* TASK OBJECTIVE
For this exercise, write out exactly the lines of the material from the one containing "permittivity 8.4 |" through the end, both ends included, and nothing more.

* DATA SECTION
ML estimates for known or invented materials (not simulated directly).

| compound | symmetry | theory | result |
|---|---|---|---|
| SrAl2Sb2O7 | R32 | ML-r2SCAN | electronic permittivity 3.24 |
| Ti2PtO6 | Pbcn | ML-r2SCAN | electronic permittivity by r2SCAN 7.80 |
| rhombohedral RhCaF6 | No. 148 | ML-r2SCAN and HSE06 | electronic permittivity 2.35 |
| orthorhombic Sn2AgF5 | No. 63 | ML-r2SCAN | electronic permittivity 3.23 |
| orthorhombic Hg3I5 | No. 31 | ML-r2SCAN | electronic permittivity by r2SCAN 5.56 |
| monoclinic Nb3CsO8 | No. 15 | ML-r2SCAN | electronic permittivity by r2SCAN 4.09 |
| monoclinic AuUP2O8 | No. 12 | ML-HSE06 | electronic permittivity 3.01 |
| monoclinic CrGaO3 | No. 12 | ML-r2SCAN+U and HSE06 | electronic permittivity 4.07 |
| orthorhombic PbZrS3 | No. 55 | ML-HSE06 | electronic permittivity 8.4 |
| cubic SrRb3KAsF9 | No. 225 | ML-r2SCAN0 | electronic permittivity 2.07 |
| monoclinic RaY2O14P3 | No. 9 | ML-r2SCAN+U and HSE06 | electronic permittivity 2.94 |
| monoclinic AlGa3Sb2As2 | No. 5 | ML-r2SCAN | electronic permittivity by r2SCAN 12.5 |
| olivine-type dilithium tetrachlorozincate | - | ML-r2SCAN and r2SCAN+rVV10 | electronic permittivity 2.86 |
| cubic PdCsF3 | No. 221 | ML-r2SCAN and HSE06 | electronic permittivity 3.14 |
| rhombohedral Hf3N4 (hafnium(IV) nitride) | No. 166 | ML-r2SCAN | electronic permittivity 8.9 |
| tetragonal Al5AgSe8 | No. 111 | ML-HSE06 | electronic permittivity 5.47 |
| triclinic Ta2Sn2O7 | No. 2 | ML-HSE06 | electronic permittivity 5.02 |
| trigonal Hf2TaCr3Sr3O14 | No. 150 | ML-HSE06, on the structure from r2SCAN+U | electronic permittivity 3.89 |
| monoclinic SiGeB4O10 | No. 4 | ML-HSE06 | electronic permittivity 2.49 |
| monoclinic Sn2Sc2O7 | No. 12 | ML-r2SCANh | electronic permittivity 3.49 |
| MgCrF5 | P21/c | ML-HSE06 | electronic permittivity 2.19 |
| tetragonal NaSb4F13 | No. 82 | ML-HSE06 | electronic permittivity 2.55 |
| monoclinic Mn2SO6H2 | No. 12 | ML-r2SCAN | electronic permittivity 2.88 |
| cubic Cd2Si2Ge15Se4O32 | No. 201 | ML-HSE06 | electronic permittivity 3.97 |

* SOLUTION TO THIS TASK
| orthorhombic PbZrS3 | No. 55 | ML-HSE06 | electronic permittivity 8.4 |
| cubic SrRb3KAsF9 | No. 225 | ML-r2SCAN0 | electronic permittivity 2.07 |
| monoclinic RaY2O14P3 | No. 9 | ML-r2SCAN+U and HSE06 | electronic permittivity 2.94 |
| monoclinic AlGa3Sb2As2 | No. 5 | ML-r2SCAN | electronic permittivity by r2SCAN 12.5 |
| olivine-type dilithium tetrachlorozincate | - | ML-r2SCAN and r2SCAN+rVV10 | electronic permittivity 2.86 |
| cubic PdCsF3 | No. 221 | ML-r2SCAN and HSE06 | electronic permittivity 3.14 |
| rhombohedral Hf3N4 (hafnium(IV) nitride) | No. 166 | ML-r2SCAN | electronic permittivity 8.9 |
| tetragonal Al5AgSe8 | No. 111 | ML-HSE06 | electronic permittivity 5.47 |
| triclinic Ta2Sn2O7 | No. 2 | ML-HSE06 | electronic permittivity 5.02 |
| trigonal Hf2TaCr3Sr3O14 | No. 150 | ML-HSE06, on the structure from r2SCAN+U | electronic permittivity 3.89 |
| monoclinic SiGeB4O10 | No. 4 | ML-HSE06 | electronic permittivity 2.49 |
| monoclinic Sn2Sc2O7 | No. 12 | ML-r2SCANh | electronic permittivity 3.49 |
| MgCrF5 | P21/c | ML-HSE06 | electronic permittivity 2.19 |
| tetragonal NaSb4F13 | No. 82 | ML-HSE06 | electronic permittivity 2.55 |
| monoclinic Mn2SO6H2 | No. 12 | ML-r2SCAN | electronic permittivity 2.88 |
| cubic Cd2Si2Ge15Se4O32 | No. 201 | ML-HSE06 | electronic permittivity 3.97 |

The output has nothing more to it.